Task instructions:
Search the listing for the word "shortest" and return each line that contains it.

** Records for processing follows **

1. GaAl₃Sb₄ (112̄0) (R3m, No. 160), 6.6 Å film: PBE mean distance to the nearest neighbour 2.690 Å, distance between the film's outermost nuclei 4.933 Å, shortest distance between two atoms 2.677 Å
2. fcc titanium (111), 19.0 Å film: PBE surface energy 1.84 J/m²; vs experiment: Ti (P63/mmc): mean surface energy = 1.7 J/m²
3. Sc₂TiSiO₇ (Cm, No. 8): PBEsol shear modulus (Hill average) 58.05 GPa, Young's modulus (Hill average) 153.9 GPa, Poisson's ratio (Hill average) 0.326, longitudinal speed of sound in a polycrystal 8.072 km/s, transverse speed of sound in a polycrystal 4.106 km/s
4. TiMoSe₄ (Pmma, No. 51), two-dimensional (2D) nanosheet, 3 layers: PBE+D3(BJ) density of states within about 0.2 eV of the Fermi level 0.560 states/eV per atom
5. silicon (C2/m, No. 12), neutral monovacancy (site 4 of 4), 48-atom cell: PBE (remark: doubtful: the moment doesn't fit the electron count, so bands are partly filled on this k-mesh) computed gap between filled and empty levels 0.000 eV
6. β-BaZn₂As₂ (101) (I4/mmm, No. 139), 11.7 Å film: PBEsol electron affinity 4.11 eV
7. NaAuPb (Fmmm, No. 69): r²SCAN+rVV10+SOC (remark: doubtful: it includes the strain energy of another functional's geometry) formation energy -0.21 eV per atom
8. W₂GeSi₃ (Cmmm, No. 65), vanadium replacing tungsten (next to 10 Si), 1 in 8: PBE density of states within about 0.4 eV of the Fermi level 0.207 states/eV per atom
9. rutile SnO2 (P42/mnm): PBEsol lattice constant a 4.769 Å, lattice constant c 3.213 Å; vs experiment: a = 4.74 Å
10. Ge₂HfN₄ (Cc, No. 9): revPBE computed widest gap near the Fermi level 1.522 eV, computed gap between filled and empty levels 1.522 eV
11. Ge₇Si₃ (R3m, No. 160): r²SCAN+rVV10 computed widest gap near the Fermi level 0.660 eV, computed gap between filled and empty levels 0.660 eV
12. MnPd4Zn (P21/m): PBE (remark: not the ground state) computed band gap 0.00 eV
13. WMoO₄ (Cm, No. 8): CHGNet 0.3.0+D3(BJ) (machine-learned potential) (remark: without LO-TO splitting) highest zone-center phonon 650 cm⁻¹
14. LiZnP, (110) film, about 8 Å thick, with Hg for the outermost Li: PBEsol density of states within about 0.2 eV of the Fermi level 0.365 states/eV per atom
15. MnCo2Ge (Fm-3m), neutral Ge-on-Co antisite, 32-atom cell: PBE mean outward shift of the defect site's first shell of neighbours 0.080 Å, largest shift of a host atom 0.142 Å
16. Ta₂Nb₄CN₂ (C2, No. 5): PBEsol (remark: doubtful: it includes the strain energy of another functional's geometry) formation energy -1.02 eV per atom
17. moganite (silica) (C2/c, No. 15): r2SCAN formation energy -3.06 eV per atom; vs experiment: SiO2 (amorphous): formation enthalpy = -903.49 kJ/mol (298.15 K)
18. HfTa₂C₃ (101̄0) (P3̄m1, No. 164), 5.5 Å film: PBEsol mean distance to the nearest neighbour 2.039 Å, distance between the film's outermost nuclei 4.325 Å, shortest distance between two atoms 1.984 Å
19. Hf₂Pd (I4/mmm, No. 139), zirconium replacing hafnium, 25% Zr: PW91 density of states within about 0.4 eV of the Fermi level 0.692 states/eV per atom
20. AlBAs₂ (P4̄m2, No. 115): MACE-MPA-0 (machine-learned potential) (remark: doubtful: the cell and its end members may not have kept one structure) energy of mixing from BAs and AlAs in the F-43m structure 220.9 meV/atom
21. Sn₃S₄Se₂ (C2/m, No. 12), two-dimensional (2D) nanosheet, 2 layers: r²SCAN+D3(BJ) ionization energy 6.40 eV
22. PdPb2 (I4/mcm): PBE density of states within about 0.2 eV of the Fermi level 0.488 states/eV per atom
23. WMoTe₄ (Cm, No. 8): PBE+D3(BJ) (remark: without LO-TO splitting) highest zone-center phonon 277 cm⁻¹
24. TaSi2 (P3212), neutral Si vacancy, 27-atom cell, Si-rich: PBE formation energy 2.13 eV
25. Zn₄SSeTe₂ (Cm, No. 8), neutral oxygen in an interstitial position, 32-atom cell, from the pure elements: PBE formation energy -0.23 eV
26. AlBN₂ (010) (Pmc2₁, No. 26), 15.0 Å film: LDA (remark: doubtful: it includes the strain energy of another functional's geometry) surface energy 3.09 J/m²
27. MgCoGeO4 (Imma), neutral Mg-on-Co antisite, 28-atom cell, from the pure elements: r2SCAN (remark: doubtful: it includes the strain energy of another functional's geometry) formation energy -3.69 eV
28. AuCuSn₂ (101̄0) (P3̄m1, No. 164), 3.7 Å film: PBE mean distance to the nearest neighbour 2.662 Å, distance between the film's outermost nuclei 1.913 Å, shortest distance between two atoms 2.661 Å
29. ScBiO2Se (Cmcm): r2SCAN formation energy -2.07 eV per atom
30. ThCr2Si2-type BaNi₂As₂ (101), 11.6 Å film: PBEsol work function 4.17 eV
31. ZnPtAs₂ (112̄0) (R3m, No. 160), 8.2 Å film: PBE computed band gap 0.00 eV
32. zinc silicon phosphide (112̄0) (R3m, No. 160), 7.5 Å film: PBEsol ionization energy 5.33 eV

** End of Records for processing **

Output:
1. GaAl₃Sb₄ (112̄0) (R3m, No. 160), 6.6 Å film: PBE mean distance to the nearest neighbour 2.690 Å, distance between the film's outermost nuclei 4.933 Å, shortest distance between two atoms 2.677 Å
18. HfTa₂C₃ (101̄0) (P3̄m1, No. 164), 5.5 Å film: PBEsol mean distance to the nearest neighbour 2.039 Å, distance between the film's outermost nuclei 4.325 Å, shortest distance between two atoms 1.984 Å
28. AuCuSn₂ (101̄0) (P3̄m1, No. 164), 3.7 Å film: PBE mean distance to the nearest neighbour 2.662 Å, distance between the film's outermost nuclei 1.913 Å, shortest distance between two atoms 2.661 Å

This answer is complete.